**Work to complete**.
Return exactly those lines of the material below that fall between the line holding "Calculated properties" and the line holding "YSc5S6; C2/m; (010)", inclusive.

**Available records**.

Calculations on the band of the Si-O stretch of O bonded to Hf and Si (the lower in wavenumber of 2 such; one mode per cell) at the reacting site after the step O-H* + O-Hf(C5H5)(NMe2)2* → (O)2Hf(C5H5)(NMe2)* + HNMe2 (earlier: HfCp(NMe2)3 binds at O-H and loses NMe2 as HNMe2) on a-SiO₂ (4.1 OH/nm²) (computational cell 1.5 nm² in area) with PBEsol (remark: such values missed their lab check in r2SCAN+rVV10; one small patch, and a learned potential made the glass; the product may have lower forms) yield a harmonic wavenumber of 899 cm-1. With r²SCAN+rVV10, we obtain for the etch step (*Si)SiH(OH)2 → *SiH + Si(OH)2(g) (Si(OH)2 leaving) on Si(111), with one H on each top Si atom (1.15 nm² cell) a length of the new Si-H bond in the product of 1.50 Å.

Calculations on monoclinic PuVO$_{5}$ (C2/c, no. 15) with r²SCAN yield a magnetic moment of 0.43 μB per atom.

--

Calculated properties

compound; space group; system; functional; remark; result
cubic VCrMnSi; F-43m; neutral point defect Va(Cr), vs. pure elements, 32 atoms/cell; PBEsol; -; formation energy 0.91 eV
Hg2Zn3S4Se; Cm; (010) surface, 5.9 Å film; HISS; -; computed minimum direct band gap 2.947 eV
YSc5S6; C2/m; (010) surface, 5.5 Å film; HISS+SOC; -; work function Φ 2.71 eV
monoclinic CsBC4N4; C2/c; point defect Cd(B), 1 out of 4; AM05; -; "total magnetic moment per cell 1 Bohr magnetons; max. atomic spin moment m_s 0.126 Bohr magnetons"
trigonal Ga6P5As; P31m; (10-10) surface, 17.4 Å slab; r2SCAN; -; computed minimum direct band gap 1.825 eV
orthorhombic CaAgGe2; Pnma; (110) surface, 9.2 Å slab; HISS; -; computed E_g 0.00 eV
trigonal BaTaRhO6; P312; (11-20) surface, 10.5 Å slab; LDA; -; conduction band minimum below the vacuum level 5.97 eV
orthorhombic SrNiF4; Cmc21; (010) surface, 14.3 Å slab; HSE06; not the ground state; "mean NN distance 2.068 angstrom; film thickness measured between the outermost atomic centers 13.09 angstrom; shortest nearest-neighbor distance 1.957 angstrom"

**Task response**.
Calculated properties

compound; space group; system; functional; remark; result
cubic VCrMnSi; F-43m; neutral point defect Va(Cr), vs. pure elements, 32 atoms/cell; PBEsol; -; formation energy 0.91 eV
Hg2Zn3S4Se; Cm; (010) surface, 5.9 Å film; HISS; -; computed minimum direct band gap 2.947 eV
YSc5S6; C2/m; (010) surface, 5.5 Å film; HISS+SOC; -; work function Φ 2.71 eV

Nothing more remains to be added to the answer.